:: THE PROBLEM ::
Taking the line with "Computed values" as the first and the line with "Within PBE, InAlPSb" as the last, set down exactly every line in that range from the entries below, and no more.

(SUPPLIED MATERIAL)

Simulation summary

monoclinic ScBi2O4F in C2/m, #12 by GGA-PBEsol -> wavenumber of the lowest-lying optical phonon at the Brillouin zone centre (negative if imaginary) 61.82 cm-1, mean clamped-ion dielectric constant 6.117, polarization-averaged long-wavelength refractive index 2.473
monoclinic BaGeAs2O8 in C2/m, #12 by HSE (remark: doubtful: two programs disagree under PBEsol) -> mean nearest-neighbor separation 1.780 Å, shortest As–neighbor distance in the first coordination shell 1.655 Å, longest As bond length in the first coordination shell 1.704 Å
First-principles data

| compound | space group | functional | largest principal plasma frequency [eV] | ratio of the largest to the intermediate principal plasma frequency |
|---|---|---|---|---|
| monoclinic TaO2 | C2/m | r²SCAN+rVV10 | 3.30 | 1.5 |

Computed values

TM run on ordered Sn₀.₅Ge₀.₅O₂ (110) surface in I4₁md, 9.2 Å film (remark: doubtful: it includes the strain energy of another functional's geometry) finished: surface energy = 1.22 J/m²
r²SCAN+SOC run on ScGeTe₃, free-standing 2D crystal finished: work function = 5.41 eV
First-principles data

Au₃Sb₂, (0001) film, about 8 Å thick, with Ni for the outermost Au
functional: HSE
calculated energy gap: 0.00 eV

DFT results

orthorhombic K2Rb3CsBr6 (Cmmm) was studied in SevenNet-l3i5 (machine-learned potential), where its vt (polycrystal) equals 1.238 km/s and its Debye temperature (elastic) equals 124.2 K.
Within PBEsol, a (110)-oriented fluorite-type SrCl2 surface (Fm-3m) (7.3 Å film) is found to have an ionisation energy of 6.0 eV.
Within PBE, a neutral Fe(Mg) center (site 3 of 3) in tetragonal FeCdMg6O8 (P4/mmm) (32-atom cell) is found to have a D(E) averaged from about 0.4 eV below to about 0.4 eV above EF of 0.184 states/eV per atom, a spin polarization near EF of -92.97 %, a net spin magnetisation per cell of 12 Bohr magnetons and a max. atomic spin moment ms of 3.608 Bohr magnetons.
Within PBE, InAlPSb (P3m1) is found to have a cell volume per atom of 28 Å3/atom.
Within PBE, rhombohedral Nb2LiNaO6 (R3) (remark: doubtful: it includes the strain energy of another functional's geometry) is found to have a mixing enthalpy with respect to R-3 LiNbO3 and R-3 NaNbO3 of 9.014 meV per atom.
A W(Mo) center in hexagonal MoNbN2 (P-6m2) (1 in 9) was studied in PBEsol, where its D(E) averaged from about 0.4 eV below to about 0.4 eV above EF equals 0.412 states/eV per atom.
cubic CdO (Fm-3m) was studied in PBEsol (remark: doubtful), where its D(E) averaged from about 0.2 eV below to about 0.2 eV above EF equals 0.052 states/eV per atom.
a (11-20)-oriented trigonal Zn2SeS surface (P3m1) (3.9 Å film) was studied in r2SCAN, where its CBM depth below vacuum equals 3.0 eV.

(End SUPPLIED MATERIAL)

:: ANSWER SPACE ::
Computed values

TM run on ordered Sn₀.₅Ge₀.₅O₂ (110) surface in I4₁md, 9.2 Å film (remark: doubtful: it includes the strain energy of another functional's geometry) finished: surface energy = 1.22 J/m²
r²SCAN+SOC run on ScGeTe₃, free-standing 2D crystal finished: work function = 5.41 eV
First-principles data

Au₃Sb₂, (0001) film, about 8 Å thick, with Ni for the outermost Au
functional: HSE
calculated energy gap: 0.00 eV

DFT results

orthorhombic K2Rb3CsBr6 (Cmmm) was studied in SevenNet-l3i5 (machine-learned potential), where its vt (polycrystal) equals 1.238 km/s and its Debye temperature (elastic) equals 124.2 K.
Within PBEsol, a (110)-oriented fluorite-type SrCl2 surface (Fm-3m) (7.3 Å film) is found to have an ionisation energy of 6.0 eV.
Within PBE, a neutral Fe(Mg) center (site 3 of 3) in tetragonal FeCdMg6O8 (P4/mmm) (32-atom cell) is found to have a D(E) averaged from about 0.4 eV below to about 0.4 eV above EF of 0.184 states/eV per atom, a spin polarization near EF of -92.97 %, a net spin magnetisation per cell of 12 Bohr magnetons and a max. atomic spin moment ms of 3.608 Bohr magnetons.
Within PBE, InAlPSb (P3m1) is found to have a cell volume per atom of 28 Å3/atom.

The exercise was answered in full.